#### [Task directions]
In your answer, transcribe all of the data exactly.

Saved entries

• • • • •

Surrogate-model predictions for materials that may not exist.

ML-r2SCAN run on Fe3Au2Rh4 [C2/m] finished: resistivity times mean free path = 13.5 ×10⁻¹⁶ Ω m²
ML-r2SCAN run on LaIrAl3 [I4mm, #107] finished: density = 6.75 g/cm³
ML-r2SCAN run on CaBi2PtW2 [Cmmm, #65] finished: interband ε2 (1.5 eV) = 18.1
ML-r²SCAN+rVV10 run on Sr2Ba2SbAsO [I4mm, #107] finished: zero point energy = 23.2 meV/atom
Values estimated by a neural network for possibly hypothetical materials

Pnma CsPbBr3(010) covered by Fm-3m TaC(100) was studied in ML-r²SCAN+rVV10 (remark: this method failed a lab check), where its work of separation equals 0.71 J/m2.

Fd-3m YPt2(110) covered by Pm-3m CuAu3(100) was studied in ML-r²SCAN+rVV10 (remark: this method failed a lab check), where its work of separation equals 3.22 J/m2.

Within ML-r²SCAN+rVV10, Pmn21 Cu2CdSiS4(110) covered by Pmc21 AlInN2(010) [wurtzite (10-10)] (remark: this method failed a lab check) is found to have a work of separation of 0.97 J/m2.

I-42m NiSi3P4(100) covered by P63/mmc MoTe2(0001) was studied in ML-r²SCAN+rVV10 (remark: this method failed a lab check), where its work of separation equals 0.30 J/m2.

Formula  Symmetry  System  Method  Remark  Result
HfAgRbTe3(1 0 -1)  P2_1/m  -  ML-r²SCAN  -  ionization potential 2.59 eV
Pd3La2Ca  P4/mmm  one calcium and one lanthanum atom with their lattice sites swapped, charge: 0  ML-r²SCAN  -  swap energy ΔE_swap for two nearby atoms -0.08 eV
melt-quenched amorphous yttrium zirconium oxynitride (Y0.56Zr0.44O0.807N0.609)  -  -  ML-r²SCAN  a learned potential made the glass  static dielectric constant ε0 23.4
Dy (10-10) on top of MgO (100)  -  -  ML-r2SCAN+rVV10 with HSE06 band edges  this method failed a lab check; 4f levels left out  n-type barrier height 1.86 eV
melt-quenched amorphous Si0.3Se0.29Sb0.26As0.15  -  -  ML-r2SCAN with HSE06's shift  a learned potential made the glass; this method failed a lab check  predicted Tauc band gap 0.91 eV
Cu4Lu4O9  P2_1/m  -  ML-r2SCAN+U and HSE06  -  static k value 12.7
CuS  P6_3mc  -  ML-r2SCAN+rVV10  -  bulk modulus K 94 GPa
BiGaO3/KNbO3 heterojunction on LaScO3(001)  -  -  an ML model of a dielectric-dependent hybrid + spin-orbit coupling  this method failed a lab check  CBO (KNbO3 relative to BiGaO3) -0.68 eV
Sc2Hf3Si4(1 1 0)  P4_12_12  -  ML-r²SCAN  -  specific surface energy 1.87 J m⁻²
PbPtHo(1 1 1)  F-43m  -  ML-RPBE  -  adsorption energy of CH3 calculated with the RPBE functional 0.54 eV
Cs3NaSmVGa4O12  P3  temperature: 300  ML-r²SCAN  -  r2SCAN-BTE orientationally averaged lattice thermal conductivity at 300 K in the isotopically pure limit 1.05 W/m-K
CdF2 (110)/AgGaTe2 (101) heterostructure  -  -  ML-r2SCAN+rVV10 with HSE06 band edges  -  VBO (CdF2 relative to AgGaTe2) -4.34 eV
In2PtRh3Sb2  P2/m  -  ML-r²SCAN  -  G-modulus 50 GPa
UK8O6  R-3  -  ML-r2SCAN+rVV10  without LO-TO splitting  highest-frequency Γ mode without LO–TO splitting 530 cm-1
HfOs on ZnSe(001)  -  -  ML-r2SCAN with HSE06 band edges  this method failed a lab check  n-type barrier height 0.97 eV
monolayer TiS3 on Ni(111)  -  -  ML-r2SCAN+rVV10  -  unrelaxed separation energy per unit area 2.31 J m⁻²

• • • • •

#### [Solution for this exercise]
Surrogate-model predictions for materials that may not exist.

ML-r2SCAN run on Fe3Au2Rh4 [C2/m] finished: resistivity times mean free path = 13.5 ×10⁻¹⁶ Ω m²
ML-r2SCAN run on LaIrAl3 [I4mm, #107] finished: density = 6.75 g/cm³
ML-r2SCAN run on CaBi2PtW2 [Cmmm, #65] finished: interband ε2 (1.5 eV) = 18.1
ML-r²SCAN+rVV10 run on Sr2Ba2SbAsO [I4mm, #107] finished: zero point energy = 23.2 meV/atom
Values estimated by a neural network for possibly hypothetical materials

Pnma CsPbBr3(010) covered by Fm-3m TaC(100) was studied in ML-r²SCAN+rVV10 (remark: this method failed a lab check), where its work of separation equals 0.71 J/m2.

Fd-3m YPt2(110) covered by Pm-3m CuAu3(100) was studied in ML-r²SCAN+rVV10 (remark: this method failed a lab check), where its work of separation equals 3.22 J/m2.

Within ML-r²SCAN+rVV10, Pmn21 Cu2CdSiS4(110) covered by Pmc21 AlInN2(010) [wurtzite (10-10)] (remark: this method failed a lab check) is found to have a work of separation of 0.97 J/m2.

I-42m NiSi3P4(100) covered by P63/mmc MoTe2(0001) was studied in ML-r²SCAN+rVV10 (remark: this method failed a lab check), where its work of separation equals 0.30 J/m2.

Formula  Symmetry  System  Method  Remark  Result
HfAgRbTe3(1 0 -1)  P2_1/m  -  ML-r²SCAN  -  ionization potential 2.59 eV
Pd3La2Ca  P4/mmm  one calcium and one lanthanum atom with their lattice sites swapped, charge: 0  ML-r²SCAN  -  swap energy ΔE_swap for two nearby atoms -0.08 eV
melt-quenched amorphous yttrium zirconium oxynitride (Y0.56Zr0.44O0.807N0.609)  -  -  ML-r²SCAN  a learned potential made the glass  static dielectric constant ε0 23.4
Dy (10-10) on top of MgO (100)  -  -  ML-r2SCAN+rVV10 with HSE06 band edges  this method failed a lab check; 4f levels left out  n-type barrier height 1.86 eV
melt-quenched amorphous Si0.3Se0.29Sb0.26As0.15  -  -  ML-r2SCAN with HSE06's shift  a learned potential made the glass; this method failed a lab check  predicted Tauc band gap 0.91 eV
Cu4Lu4O9  P2_1/m  -  ML-r2SCAN+U and HSE06  -  static k value 12.7
CuS  P6_3mc  -  ML-r2SCAN+rVV10  -  bulk modulus K 94 GPa
BiGaO3/KNbO3 heterojunction on LaScO3(001)  -  -  an ML model of a dielectric-dependent hybrid + spin-orbit coupling  this method failed a lab check  CBO (KNbO3 relative to BiGaO3) -0.68 eV
Sc2Hf3Si4(1 1 0)  P4_12_12  -  ML-r²SCAN  -  specific surface energy 1.87 J m⁻²
PbPtHo(1 1 1)  F-43m  -  ML-RPBE  -  adsorption energy of CH3 calculated with the RPBE functional 0.54 eV
Cs3NaSmVGa4O12  P3  temperature: 300  ML-r²SCAN  -  r2SCAN-BTE orientationally averaged lattice thermal conductivity at 300 K in the isotopically pure limit 1.05 W/m-K
CdF2 (110)/AgGaTe2 (101) heterostructure  -  -  ML-r2SCAN+rVV10 with HSE06 band edges  -  VBO (CdF2 relative to AgGaTe2) -4.34 eV
In2PtRh3Sb2  P2/m  -  ML-r²SCAN  -  G-modulus 50 GPa
UK8O6  R-3  -  ML-r2SCAN+rVV10  without LO-TO splitting  highest-frequency Γ mode without LO–TO splitting 530 cm-1
HfOs on ZnSe(001)  -  -  ML-r2SCAN with HSE06 band edges  this method failed a lab check  n-type barrier height 0.97 eV
monolayer TiS3 on Ni(111)  -  -  ML-r2SCAN+rVV10  -  unrelaxed separation energy per unit area 2.31 J m⁻²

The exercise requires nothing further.